- [ACTION ITEM]: Go to the line in the entries below that holds "bilayer TiSe2 &" and repeat exactly from there through the line that holds "part of the", inclusive.

- [THE DATA]:
formula & space group & theory & remark & result \\
\hline
a-Mg$_{0.52}$Al$_{0.45}$Ti$_{0.03}$O$_{0.628}$N$_{0.418}$ & - & an ML model of a learned potential & - & mass density ρ$_m$ 2.94 g/cm³ \\
a-Hf$_{0.54}$Si$_{0.18}$Nb$_{0.17}$Sr$_{0.11}$O$_{1.436}$N$_{0.359}$ & - & ML-r²SCAN+rVV10 & a learned potential made the glass & material density 7.00 g/cm³ \\
bilayer TiSe2 & - & ML-r²SCAN+rVV10 & this method failed a lab check & energy per unit area required to separate the layers 0.329 J m⁻² \\
HfGeAs4O14 & P422 & ML-r²SCAN & - & shear modulus μ 53 GPa \\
{"compound": "Sr4Y2GaMo2Ir", "space_group": "R3m", "method": "ML-r2SCAN", "absorptive part of the interband relative permittivity at 5 eV": 3.90}
{"compound": "Li10ZnP4 (lithium zinc phosphide)", "space_group": "No. 44", "method": "ML-HSE06", "average volume per atom [Å^3/atom]": 14.4}
{"compound": "NiAs2F12", "space_group": "No. 2", "method": "ML-r2SCAN+U+rVV10 shifted to the HSE06 gap", "birefringence Δn at 589 nm": 0.0072}
{"compound": "AgMg (110) on berlinite-structured AlPO4 (10−12)", "method": "ML-r2SCAN+rVV10", "remark": "this method failed a lab check", "θc [degrees]": 114}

Cu alloyed with Ba (T = 750 K); ML-r²SCAN; free energy of segregation to grain boundaries: -2.28 eV
Pd alloyed with Fe (T = 750 K); ML-r²SCAN; free energy of segregation to grain boundaries: -0.08 eV
Ir alloyed with Pb (T = 850 K); ML-r²SCAN; free energy of segregation to grain boundaries: -1.28 eV
Cr in Ni at 800 K; ML-r²SCAN; free energy of segregation to grain boundaries: -0.18 eV
Ag alloyed with I (T = 400 K); ML-r²SCAN; free energy of segregation to grain boundaries: -0.70 eV
Sr in Ag at 900 K; ML-r²SCAN; free energy of segregation to grain boundaries: -0.83 eV
F in Ta at 450 K; ML-r²SCAN; free energy of segregation to grain boundaries: -1.48 eV
Al alloyed with N (T = 450 K); ML-r²SCAN; free energy of segregation to grain boundaries: -0.39 eV
Al alloyed with Pt (T = 850 K); ML-r²SCAN; free energy of segregation to grain boundaries: -0.55 eV
Pt alloyed with Ti (T = 900 K); ML-r²SCAN; free energy of segregation to grain boundaries: 0.04 eV
Cu alloyed with Br (T = 700 K); ML-r²SCAN; free energy of segregation to grain boundaries: -1.12 eV
Cd in Au at 800 K; ML-r²SCAN; free energy of segregation to grain boundaries: -0.22 eV
Cu alloyed with Rh (T = 650 K); ML-r²SCAN; free energy of segregation to grain boundaries: -0.13 eV
Br in Co at 800 K; ML-r²SCAN; free energy of segregation to grain boundaries: -1.19 eV
Ru alloyed with S (T = 450 K); ML-r²SCAN; free energy of segregation to grain boundaries: -1.70 eV
Au alloyed with Cu (T = 550 K); ML-r²SCAN; free energy of segregation to grain boundaries: -0.15 eV
Ag alloyed with Hg (T = 900 K); ML-r²SCAN; free energy of segregation to grain boundaries: -0.12 eV
Ta alloyed with S (T = 900 K); ML-r²SCAN; free energy of segregation to grain boundaries: -2.29 eV
Ni alloyed with Sr (T = 850 K); ML-r²SCAN; free energy of segregation to grain boundaries: -2.16 eV
Ag alloyed with In (T = 600 K); ML-r²SCAN; free energy of segregation to grain boundaries: -0.12 eV
Ru alloyed with Li (T = 550 K); ML-r²SCAN; free energy of segregation to grain boundaries: -0.51 eV
Ru alloyed with Ir (T = 500 K); ML-r²SCAN; free energy of segregation to grain boundaries: -0.17 eV
Mo alloyed with Tl (T = 500 K); ML-r²SCAN; free energy of segregation to grain boundaries: -1.38 eV
Co alloyed with Se (T = 900 K); ML-r²SCAN; free energy of segregation to grain boundaries: -0.76 eV
Pd alloyed with B (T = 750 K); ML-r²SCAN; free energy of segregation to grain boundaries: -0.31 eV
Y in Cu at 750 K; ML-r²SCAN; free energy of segregation to grain boundaries: -1.42 eV
Au alloyed with Cl (T = 900 K); ML-r²SCAN; free energy of segregation to grain boundaries: -0.50 eV
Pd alloyed with Au (T = 400 K); ML-r²SCAN; free energy of segregation to grain boundaries: -0.18 eV
Ta alloyed with Bi (T = 750 K); ML-r²SCAN; free energy of segregation to grain boundaries: -0.71 eV
Tl in Ni at 750 K; ML-r²SCAN; free energy of segregation to grain boundaries: -0.97 eV
Cu alloyed with Fe (T = 500 K); ML-r²SCAN; free energy of segregation to grain boundaries: -0.15 eV
Al alloyed with S (T = 550 K); ML-r²SCAN; free energy of segregation to grain boundaries: -1.06 eV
Properties predicted by machine learning for possibly hypothetical materials (not first-principles results):

C9H19ClN2O2Te2Si (Pc) / ML-r²SCAN+rVV10 / VB1–VB2 splitting: 0.00 eV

Bi₂InTe₃ (R3̄m), (In_Bi + Bi_In) defect complex, charge: 0
functional: ML-r2SCAN+rVV10
total energy change on exchanging the positions of two nearby atoms: 0.05 eV

TiTaC (R3m), C and Ta on each other's sites, charge: 0
functional: ML-r²SCAN
total energy change on exchanging the positions of two nearby atoms: 10.51 eV

Cu₅Zn₂ (C2/m), (Zn_Cu + Cu_Zn) defect complex, charge: 0
functional: ML-r²SCAN
total energy change on exchanging the positions of two nearby atoms: 0.06 eV

Tm2BiAuV4O16 (P-4m2), Bi and Tm on each other's sites, charge: 0
functional: ML-r²SCAN
total energy change on exchanging the positions of two nearby atoms: 0.17 eV

Pd5ZnS (P4/mmm), Pd and Zn on each other's sites, charge: 0
functional: ML-r²SCAN
total energy change on exchanging the positions of two nearby atoms: 1.50 eV

BaZn₂Sb₂ (Pnma), (Sb_Zn + Zn_Sb) defect complex, charge: 0
functional: ML-r²SCAN
total energy change on exchanging the positions of two nearby atoms: 2.32 eV

LaAl₇N₈ (Cm), (Al_La + La_Al) defect complex, charge: 0
functional: ML-r²SCAN
total energy change on exchanging the positions of two nearby atoms: -0.69 eV

NiCo2O4 (Imma), Ni and Co on each other's sites, charge: 0
functional: ML-r2SCAN+U
total energy change on exchanging the positions of two nearby atoms: 0.10 eV

BaCu₇As₄ (P6/mmm), (As_Cu + Cu_As) defect complex, charge: 0
functional: ML-r²SCAN
total energy change on exchanging the positions of two nearby atoms: 1.73 eV

In₃Sn₄ (I4/mmm), (Sn_In + In_Sn) defect complex, charge: 0
functional: ML-r²SCAN
total energy change on exchanging the positions of two nearby atoms: 0.10 eV

CuPt3O6 (Cmmm), Pt and Cu on each other's sites, charge: 0
functional: ML-r²SCAN
total energy change on exchanging the positions of two nearby atoms: 1.03 eV

BaAg₂SnS₄ (R3), (Ag_Ba + Ba_Ag) defect complex, charge: 0
functional: ML-r²SCAN
total energy change on exchanging the positions of two nearby atoms: 1.34 eV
Estimates, from a fitted model

ML-estimated polycrystalline shear modulus [GPa]
Eu(In2Ni)3: 41.3
Ta0.3Y0.7 [Im-3m]: 25.9
VIF: 16.5
Mg2Ti3Si3B4C4: 125
Cs3InF6: 11.6
Nb2AlN: 112
Ti0.9Ga0.1: 51
RbSi2F9: 10.0
Ga7Sb2H9C2: 17.9
Ba3Cd10Au6: 20.4
SrLa2Bi2O7: 38.4
Ba2Bi2Co4O11: 51
SnB2Mo5: 121
Si0.2Al0.8: 32.3
Si0.9Ge0.1F4: 9.8
MnAlSi2: 93
LuCr2: 42.2
Ge2BS [P63/mmc]: 34.9
Y0.99Ca0.01CrO3: 107
NdTmS3: 37.3
SrSe4S [Pnma]: 13.7
Mn2Cd4Si2H2Se11: 15.7
VNbCr2O8: 77
NdCo2Te2: 30.3
Ti3Si0.64Ge0.36C2: 136
DyMn2Mo10 [I4/mmm]: 83
P2Se3O12: 25.1
Nd3Pd2F13: 31.0
MnFe2Sn0.89Sb0.11: 55
Ti3AuC: 88
Al0.8In6.32Ge0.22Si0.66: 11.0
MnGaCu2: 42.7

Estimates, from a fitted model

The ML-estimated conduction-band effective mass of Si0.93Ge0.07 has a value of 0.27 m0.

Properties predicted by machine learning for possibly hypothetical materials (not first-principles results)

Calculations on ReZr on amorphous HfO2 with 4.5 O/nm² between them with ML-r²SCAN (remark: a learned potential made the glass; this method failed a lab check) yield an effective metal work function of 3.67 eV.
Calculations on interstitial H in Li2NiS2 (space group Immm) with ML-DD-RSH-CAM (remark: further charges may be stable) yield a charge-state transition level (0/-) referenced to the VBM of 2.50 eV.
Calculations on BaAs₂Se₄ (space group Cc, No. 9) (T = 300 K) with ML-r²SCAN+rVV10 yield a lattice thermal conductivity κ_pure of isotopically pure material of 0.51 W/m-K.
Calculations on N_{O} in lithium calcium germanate (space group I4̄2m, No. 121) with ML-r²SCAN with HSE06 band edges (remark: further charges may be stable) yield a charge-state transition level (+/0) referenced to the VBM of 1.46 eV.
Calculations on Nb₅GaF₈ (niobium gallium fluoride) (space group I4̄, No. 82) with ML-r²SCAN yield an estimated band gap of 0.65 eV.
With ML-r²SCAN, we obtain for the Mg-Ir compound MgIr₂ (space group Pnma, No. 62) an ω_p of 3.28 eV.
With ML-HSE06 + spin-orbit coupling, we obtain for the junction between InGaAs (31.25% In) and In₀.₂₅Al₀.₁₂₅Ga₀.₆₂₅As (substrate: GaSb(001)) (remark: this method failed a lab check) a barrier height for electrons going from In₀.₃₁₂₅Ga₀.₆₈₇₅As to In₀.₂₅Al₀.₁₂₅Ga₀.₆₂₅As of 0.18 eV.
Calculations on BaMg4Zn2 (space group P1) with ML-r²SCAN yield an estimated band gap of 0.00 eV.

Surrogate-model predictions for known or invented materials (not first-principles results)

| Formula | Symmetry | Theory | Strongest infrared line's intensity [km/mol] |
|---|---|---|---|
| radium cobalt uranium oxide Ra2CoUO6 | P4/mmm | ML-r2SCAN+U and HSE06 | 4045 |
| WSiO4 | C2/m | ML-DFT-r2SCAN | 1642 |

- [REPLY TO THE EXERCISE]:
bilayer TiSe2 & - & ML-r²SCAN+rVV10 & this method failed a lab check & energy per unit area required to separate the layers 0.329 J m⁻² \\
HfGeAs4O14 & P422 & ML-r²SCAN & - & shear modulus μ 53 GPa \\
{"compound": "Sr4Y2GaMo2Ir", "space_group": "R3m", "method": "ML-r2SCAN", "absorptive part of the interband relative permittivity at 5 eV": 3.90}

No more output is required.